(AIM OF THE TASK):
Copy every line from the data below in which the string "orthorhombic" can be found.

=== Begin Enclosure ===

{"compound": "FrK2Mg3H9", "space_group": "P21, No. 4", "method": "ML-r²SCAN shifted to the HSE06 gap", "coefficient of direct absorption for 589 nm light [per μm]": 0.0}
{"compound": "NH4Ag(H2PO4)2", "space_group": "P21/c, No. 14", "method": "ML-r²SCAN+rVV10 shifted to the HSE06 gap", "coefficient of direct absorption for 589 nm light [per μm]": 0.0}
{"compound": "Sr2GdH7", "space_group": "P21/c, No. 14", "method": "ML-r²SCAN+rVV10 shifted to the HSE06 gap", "coefficient of direct absorption for 589 nm light [per μm]": 0.0}
{"compound": "C16H18ClN3Se", "space_group": "P-1, No. 2", "method": "ML-r²SCAN+rVV10 shifted to the HSE06 gap", "coefficient of direct absorption for 589 nm light [per μm]": 0.0}
{"compound": "InSnP7S4", "space_group": "R-3m", "method": "ML-r²SCAN shifted to the HSE06 gap + spin-orbit coupling", "coefficient of direct absorption for 589 nm light [per μm]": 5.9}
{"compound": "HgCdTe2", "space_group": "P-4m2, No. 115", "method": "ML-r²SCAN+rVV10 shifted to the HSE06 gap", "coefficient of direct absorption for 589 nm light [per μm]": 10.9}
{"compound": "BaCo2(PO4)2", "space_group": "P-1, No. 2", "method": "ML-r²SCAN+U shifted to the HSE06 gap", "coefficient of direct absorption for 589 nm light [per μm]": 0.0}
{"compound": "Tb2Y4Cd2Te8Se3", "space_group": "P-1, No. 2", "method": "ML-r²SCAN shifted to the HSE06 gap", "coefficient of direct absorption for 589 nm light [per μm]": 0.4}
{"compound": "Ca2MgZnIr2Se12", "space_group": "P312, No. 149", "method": "ML-r²SCAN shifted to the HSE06 gap", "coefficient of direct absorption for 589 nm light [per μm]": 10.4}
{"compound": "Na2BaO2", "space_group": "P21/c, No. 14", "method": "ML-r²SCAN shifted to the HSE06 gap", "coefficient of direct absorption for 589 nm light [per μm]": 0.0}
{"compound": "NaY3O2(AsO4)2", "space_group": "R-3m, No. 166", "method": "ML-r²SCAN shifted to the HSE06 gap", "coefficient of direct absorption for 589 nm light [per μm]": 0.0}
{"compound": "BaCa2Ti3Sn3O15", "space_group": "P41, No. 76", "method": "ML-r²SCAN shifted to the HSE06 gap", "coefficient of direct absorption for 589 nm light [per μm]": 0.0}
{"compound": "K3NaHf2Te6", "space_group": "C2/m, No. 12", "method": "ML-r²SCAN shifted to the HSE06 gap", "coefficient of direct absorption for 589 nm light [per μm]": 2.2}
{"compound": "Sr3BeO4", "space_group": "Pbcm, No. 57", "method": "ML-r²SCAN shifted to the HSE06 gap", "coefficient of direct absorption for 589 nm light [per μm]": 0.0}
{"compound": "Ca2AsPO7", "space_group": "Cm", "method": "ML-r²SCAN shifted to the HSE06 gap", "coefficient of direct absorption for 589 nm light [per μm]": 0.0}
{"compound": "Cs2ZrI2Cl4", "space_group": "P-3m1, No. 164", "method": "ML-r²SCAN+rVV10 shifted to the HSE06 gap", "coefficient of direct absorption for 589 nm light [per μm]": 0.0}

Properties predicted by machine learning for known or invented materials.

Calculations on ZnCoP2S6(10-3) surface [P21] with ML-r²SCAN yield a γ_surf of 0.3 J m⁻². Calculations on Ca3Mg(100) surface [Pnma] with ML-r²SCAN+rVV10 yield a γ_surf of 0.6 J m⁻². Calculations on LaMg3As3(11-24) surface [P63/mmc] with ML-r²SCAN+rVV10 yield a γ_surf of 0.8 J m⁻². With ML-r²SCAN, we obtain for the (010) surface of HgBe3Se4 [Pmn21] a γ_surf of 0.3 J m⁻². With ML-r²SCAN, we obtain for SrGeO2(001) surface [P4/n] a γ_surf of 0.5 J m⁻². With ML-r²SCAN+rVV10, we obtain for K6Te2S(0001) surface [R-3] a γ_surf of 0.2 J m⁻². With ML-r²SCAN, we obtain for BaHgIn(101) surface [Imm2] a γ_surf of 0.5 J m⁻². Calculations on BiInO4(001) surface [P-421m] with ML-r²SCAN yield a γ_surf of 1.1 J m⁻².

According to ML-DFT (r2SCAN), BaCa2Sc6Co3Ge3 (space group P4/nmm, tetragonal) has a plasma frequency of 1.96 eV.
At the ML-DFT (r2SCAN) level, Sc6Be3Sb2Te4S3 (space group C2/m, monoclinic) shows a plasma frequency of 2.16 eV.
According to ML-DFT (r2SCAN), ScNbCoRu (space group F-43m, cubic) has a plasma frequency of 3.49 eV.
According to ML-DFT (r2SCAN), Ba4SrCdGaFe (space group Im-3m) has a plasma frequency of 2.48 eV.
At the ML-DFT (r2SCAN) level, Mg7Sc3Fe4AgPd3 (space group C2/m, monoclinic) shows a plasma frequency of 2.86 eV.
At the ML-DFT (r2SCAN) level, Sc2CoCu5Si2Pt12 (space group P-6m2) shows a plasma frequency of 3.41 eV.
At the ML-DFT (r2SCAN) level, Ca6GaCu3Ge2 (space group P1, triclinic) shows a plasma frequency of 2.15 eV.
At the ML-DFT (r2SCAN) level, Ca4Co2F (space group I4mm, tetragonal) shows a plasma frequency of 1.73 eV.
At the ML-DFT (r2SCAN) level, Y3Os8B6 (space group Fmmm, orthorhombic) shows a plasma frequency of 2.86 eV.
At the ML-r2SCAN+rVV10 level, GaTe7W3Au2 (space group P4/m, tetragonal) shows a plasma frequency of 1.45 eV.
At the ML-DFT (r2SCAN) level, Ca2Pd4GaGe3 (space group Cmcm, orthorhombic) shows a plasma frequency of 4.68 eV.
According to ML-DFT (r2SCAN), Y18LuIn16SnAu4 (space group Pmmm, orthorhombic) has a plasma frequency of 2.65 eV.
According to ML-r2SCAN+rVV10, cobalt(II) selenide (space group C2/m, monoclinic) has a plasma frequency of 2.01 eV.
According to ML-DFT (r2SCAN), Pt5Cu4Zn (space group P4/mmm, tetragonal) has a plasma frequency of 6.52 eV.
According to ML-DFT (r2SCAN), La8Ni2Pt3 (space group C2/m, monoclinic) has a plasma frequency of 2.23 eV.
At the ML-DFT (r2SCAN) level, B2 ZrOs shows a plasma frequency of 4.59 eV.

=== End Enclosure ===

(WRITTEN SOLUTION):
At the ML-DFT (r2SCAN) level, Y3Os8B6 (space group Fmmm, orthorhombic) shows a plasma frequency of 2.86 eV.
At the ML-DFT (r2SCAN) level, Ca2Pd4GaGe3 (space group Cmcm, orthorhombic) shows a plasma frequency of 4.68 eV.
According to ML-DFT (r2SCAN), Y18LuIn16SnAu4 (space group Pmmm, orthorhombic) has a plasma frequency of 2.65 eV.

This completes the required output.